EXERCISE DETAILS: Your answer should be the lines from the one containing "[r2SCAN] ZrTa2Nb6 (C2/m): mean" through the final line below, copied exactly.

RECORDS FOR THE TASK:
[r2SCAN+rVV10] Tl3SbCl6 (P21/c): mean Bader basin volume (Tl) = 31.0 Å³, mean Bader basin volume (Sb) = 18.3 Å³, mean Bader basin volume (Cl) = 32.0 Å³
[r2SCAN+rVV10] C30H40Br2O2S2 (P-1, triclinic): mean Bader basin volume (C) = 9.2 Å³, mean Bader basin volume (H) = 6.8 Å³, mean Bader basin volume (O) = 13.8 Å³, mean Bader basin volume (S) = 23.8 Å³, mean Bader basin volume (Br) = 36.8 Å³
[r2SCAN+rVV10] YGdBr6 (C2, monoclinic): mean Bader basin volume (Gd) = 16.9 Å³, mean Bader basin volume (Y) = 14.6 Å³, mean Bader basin volume (Br) = 40.5 Å³
[r2SCAN] Na3Sc3TiS8 (R-3m): mean Bader basin volume (Na) = 9.1 Å³, mean Bader basin volume (Sc) = 10.0 Å³, mean Bader basin volume (Ti) = 9.0 Å³, mean Bader basin volume (S) = 30.7 Å³
[r2SCAN] Ho2Si2O7 (P-1): mean Bader basin volume (Ho) = 12.8 Å³, mean Bader basin volume (Si) = 2.8 Å³, mean Bader basin volume (O) = 14.0 Å³
[r2SCAN+U] Ce2Na4Cl9 (P-3c1, trigonal): mean Bader basin volume (Na) = 9.5 Å³, mean Bader basin volume (Ce) = 22.3 Å³, mean Bader basin volume (Cl) = 36.3 Å³
[r2SCAN+rVV10] NbSe2S (P21/m, monoclinic): mean Bader basin volume (Nb) = 12.6 Å³, mean Bader basin volume (Se) = 24.2 Å³, mean Bader basin volume (S) = 20.4 Å³
[r2SCAN] Rh3SrSb2 (C2/m, monoclinic): mean Bader basin volume (Sr) = 17.7 Å³, mean Bader basin volume (Rh) = 19.9 Å³, mean Bader basin volume (Sb) = 21.8 Å³
[r2SCAN+rVV10] K6I5Br (C2/m): mean Bader basin volume (K) = 22.8 Å³, mean Bader basin volume (I) = 62.1 Å³, mean Bader basin volume (Br) = 51.4 Å³
[r2SCAN+U] IrCuCa2O6 (P-1, triclinic): mean Bader basin volume (Ca) = 11.2 Å³, mean Bader basin volume (Cu) = 9.1 Å³, mean Bader basin volume (Ir) = 10.5 Å³, mean Bader basin volume (O) = 12.2 Å³
[r2SCAN] ZrTa2Nb6 (C2/m): mean Bader basin volume (Zr) = 15.6 Å³, mean Bader basin volume (Ta) = 20.2 Å³, mean Bader basin volume (Nb) = 18.4 Å³
[r2SCAN] Sc2BiP (R-3m): mean Bader basin volume (Sc) = 11.6 Å³, mean Bader basin volume (Bi) = 37.4 Å³, mean Bader basin volume (P) = 29.6 Å³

RESPONSE TO THIS EXERCISE:
[r2SCAN] ZrTa2Nb6 (C2/m): mean Bader basin volume (Zr) = 15.6 Å³, mean Bader basin volume (Ta) = 20.2 Å³, mean Bader basin volume (Nb) = 18.4 Å³
[r2SCAN] Sc2BiP (R-3m): mean Bader basin volume (Sc) = 11.6 Å³, mean Bader basin volume (Bi) = 37.4 Å³, mean Bader basin volume (P) = 29.6 Å³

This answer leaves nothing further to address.